Your goal
Please copy out the entries below exactly, beginning with the line that contains "estimated HSE06, 0.04" and ending with the line that contains "compound, symmetry, system, method, result", and include nothing outside that span.

Exercise input
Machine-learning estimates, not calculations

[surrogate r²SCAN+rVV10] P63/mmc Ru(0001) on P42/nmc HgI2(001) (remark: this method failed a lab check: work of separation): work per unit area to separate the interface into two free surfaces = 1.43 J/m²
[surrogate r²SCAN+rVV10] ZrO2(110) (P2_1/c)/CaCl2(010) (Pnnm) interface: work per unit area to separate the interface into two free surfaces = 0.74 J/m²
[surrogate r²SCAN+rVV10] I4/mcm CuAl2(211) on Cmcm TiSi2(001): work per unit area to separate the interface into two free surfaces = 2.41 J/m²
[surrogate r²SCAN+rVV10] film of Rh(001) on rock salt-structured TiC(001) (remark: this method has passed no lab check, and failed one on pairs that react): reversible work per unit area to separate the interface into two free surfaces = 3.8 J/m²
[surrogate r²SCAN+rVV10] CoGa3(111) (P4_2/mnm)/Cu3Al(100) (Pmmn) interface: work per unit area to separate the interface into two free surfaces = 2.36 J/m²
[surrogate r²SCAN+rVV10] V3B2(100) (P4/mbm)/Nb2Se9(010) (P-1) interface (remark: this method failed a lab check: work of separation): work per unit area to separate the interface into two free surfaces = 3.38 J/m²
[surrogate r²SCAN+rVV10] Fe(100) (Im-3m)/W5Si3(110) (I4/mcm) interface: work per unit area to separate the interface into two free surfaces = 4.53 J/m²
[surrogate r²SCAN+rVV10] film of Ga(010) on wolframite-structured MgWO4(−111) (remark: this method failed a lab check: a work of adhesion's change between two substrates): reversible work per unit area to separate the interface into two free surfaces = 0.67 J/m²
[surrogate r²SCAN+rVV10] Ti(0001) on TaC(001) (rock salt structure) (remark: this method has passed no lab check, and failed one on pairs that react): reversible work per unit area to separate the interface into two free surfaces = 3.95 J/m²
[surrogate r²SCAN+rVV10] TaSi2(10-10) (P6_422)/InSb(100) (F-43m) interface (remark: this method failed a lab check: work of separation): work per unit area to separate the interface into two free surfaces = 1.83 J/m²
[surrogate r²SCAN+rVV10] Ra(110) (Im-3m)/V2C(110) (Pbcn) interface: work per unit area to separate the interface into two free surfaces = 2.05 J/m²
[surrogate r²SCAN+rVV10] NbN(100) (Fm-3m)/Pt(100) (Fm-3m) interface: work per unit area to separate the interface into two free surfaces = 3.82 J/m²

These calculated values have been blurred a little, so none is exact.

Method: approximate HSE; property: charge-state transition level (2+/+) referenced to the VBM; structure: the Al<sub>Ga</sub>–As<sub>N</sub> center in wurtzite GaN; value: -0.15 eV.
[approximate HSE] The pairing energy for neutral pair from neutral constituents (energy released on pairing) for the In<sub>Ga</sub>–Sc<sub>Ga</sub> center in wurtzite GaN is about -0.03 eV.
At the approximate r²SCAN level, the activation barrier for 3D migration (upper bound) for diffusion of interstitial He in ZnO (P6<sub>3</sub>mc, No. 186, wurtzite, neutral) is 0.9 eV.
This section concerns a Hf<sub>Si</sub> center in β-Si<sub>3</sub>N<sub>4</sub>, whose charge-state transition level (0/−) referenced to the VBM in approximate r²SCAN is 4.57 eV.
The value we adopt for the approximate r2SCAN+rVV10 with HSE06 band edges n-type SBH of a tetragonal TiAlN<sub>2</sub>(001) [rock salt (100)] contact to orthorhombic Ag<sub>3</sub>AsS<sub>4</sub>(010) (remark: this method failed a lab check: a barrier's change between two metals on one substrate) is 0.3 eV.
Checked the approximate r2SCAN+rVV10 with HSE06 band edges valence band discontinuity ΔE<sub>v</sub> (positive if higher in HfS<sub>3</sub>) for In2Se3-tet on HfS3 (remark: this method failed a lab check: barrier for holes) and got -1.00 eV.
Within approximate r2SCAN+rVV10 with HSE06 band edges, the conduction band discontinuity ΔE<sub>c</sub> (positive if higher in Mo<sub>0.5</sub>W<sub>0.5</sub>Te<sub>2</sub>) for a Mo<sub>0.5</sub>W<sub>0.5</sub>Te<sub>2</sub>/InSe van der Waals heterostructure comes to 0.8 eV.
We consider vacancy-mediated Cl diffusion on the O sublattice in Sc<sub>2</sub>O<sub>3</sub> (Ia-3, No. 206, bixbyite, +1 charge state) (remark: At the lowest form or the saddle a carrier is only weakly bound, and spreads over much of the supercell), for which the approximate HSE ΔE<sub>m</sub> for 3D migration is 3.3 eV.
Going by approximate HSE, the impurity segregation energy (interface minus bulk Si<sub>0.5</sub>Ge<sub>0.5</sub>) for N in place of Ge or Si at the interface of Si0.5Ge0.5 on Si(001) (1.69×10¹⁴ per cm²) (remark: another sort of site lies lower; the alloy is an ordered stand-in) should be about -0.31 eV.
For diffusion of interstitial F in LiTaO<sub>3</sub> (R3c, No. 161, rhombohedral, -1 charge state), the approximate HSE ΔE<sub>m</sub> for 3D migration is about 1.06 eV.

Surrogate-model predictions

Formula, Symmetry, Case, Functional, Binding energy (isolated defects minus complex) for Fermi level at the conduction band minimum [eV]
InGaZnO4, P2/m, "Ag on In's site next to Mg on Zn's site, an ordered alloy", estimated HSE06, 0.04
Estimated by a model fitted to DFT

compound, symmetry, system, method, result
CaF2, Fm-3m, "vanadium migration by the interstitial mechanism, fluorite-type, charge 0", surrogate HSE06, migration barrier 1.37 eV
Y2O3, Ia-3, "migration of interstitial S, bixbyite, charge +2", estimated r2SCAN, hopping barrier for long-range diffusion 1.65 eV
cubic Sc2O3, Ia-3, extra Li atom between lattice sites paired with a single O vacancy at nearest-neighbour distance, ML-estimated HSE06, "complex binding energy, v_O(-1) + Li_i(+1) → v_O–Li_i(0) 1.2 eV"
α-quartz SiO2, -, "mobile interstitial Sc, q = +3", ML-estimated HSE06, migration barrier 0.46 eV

Result
InGaZnO4, P2/m, "Ag on In's site next to Mg on Zn's site, an ordered alloy", estimated HSE06, 0.04
Estimated by a model fitted to DFT

compound, symmetry, system, method, result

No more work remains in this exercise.